**Exercise requirements**
The string "supercell" may appear on lines of the entries below; report how many such lines there are, and only that.

**Input data**
■ ■ ■ ■ ■

rev-vdW-DF2 predicts that NbMo2Se2Te4 in P3m1 has a density of states within about 0.4 eV of the Fermi level of 0.508 states/eV per atom.
DFT (LDA) gives D022 HfGa3 a density of states within about 0.4 eV of the Fermi level of 0.279 states/eV per atom.
HSE12s gives W_Al in 211 MAX phase Nb2AlC (site fraction 1/8) a density of states within about 0.4 eV of the Fermi level of 0.339 states/eV per atom.
DFT-HSE06 predicts that Sc4Hf3ZrN8 in R-3m has a density of states within about 0.4 eV of the Fermi level of 0.190 states/eV per atom.
DFT-HSE06 gives neutral V_In (next to 1 Co and 8 In) in CoIn8 in P31m (27-atom supercell) a density of states within about 0.4 eV of the Fermi level of 0.431 states/eV per atom.
DFT (LDA) gives nickel disilicide (NiSi2) in I4/mmm ((001) biaxial strain, ε_∥ = -0.75%) a density of states within about 0.4 eV of the Fermi level of 0.286 states/eV per atom.
TM gives Zr_Hf (8-fold site) in Hf5Ir3 in P63/mcm (site fraction 1/20) a density of states within about 0.4 eV of the Fermi level of 0.868 states/eV per atom.
DFT-r2SCAN predicts that Co2Pt3NiAu2 in P-1 has a density of states within about 0.4 eV of the Fermi level of 0.686 states/eV per atom, a spin polarisation near the Fermi level of -52.02 % and a largest spin moment on one atom of 2.150 μB.
WC gives Hf substituting for Mo in V2MoCr in Fm-3m (1 in 8) a density of states within about 0.4 eV of the Fermi level of 1.082 states/eV per atom.
SG4 gives neutral Al_Pd (next to 4 Pd and 8 Pt) in Pt4Pd3Al in I4/mmm (32-atom supercell) a density of states within about 0.4 eV of the Fermi level of 0.855 states/eV per atom.
GAM predicts that a neutral Mg vacancy (site 3 of 3) in Mg3ZrIr4 in P4/mmm (32-atom cell) has a density of states within about 0.4 eV of the Fermi level of 0.521 states/eV per atom.
HISS predicts that Pt substituting for Pd in TaPdCu4 in F-43m (1 in 4) has a density of states within about 0.4 eV of the Fermi level of 0.331 states/eV per atom.
DFT (LDA) predicts that Si_Ge (site 1 of 3) in Ca2Zn3GaGe4 in C222 (site fraction 1/12) has a density of states within about 0.4 eV of the Fermi level of 0.248 states/eV per atom.
DFT-HSE06 gives Sn_Bi in LaPd6Bi in P4/mmm (site fraction 1/4) a density of states within about 0.4 eV of the Fermi level of 0.271 states/eV per atom.
DFT (LDA) predicts that Ti2Rh5Si in Pbam has a density of states within about 0.4 eV of the Fermi level of 0.424 states/eV per atom.
DFT-PBEsol gives Sc3C2 in R-3c a density of states within about 0.4 eV of the Fermi level of 0.661 states/eV per atom.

■ ■ ■ ■ ■

**Solution for this task**
2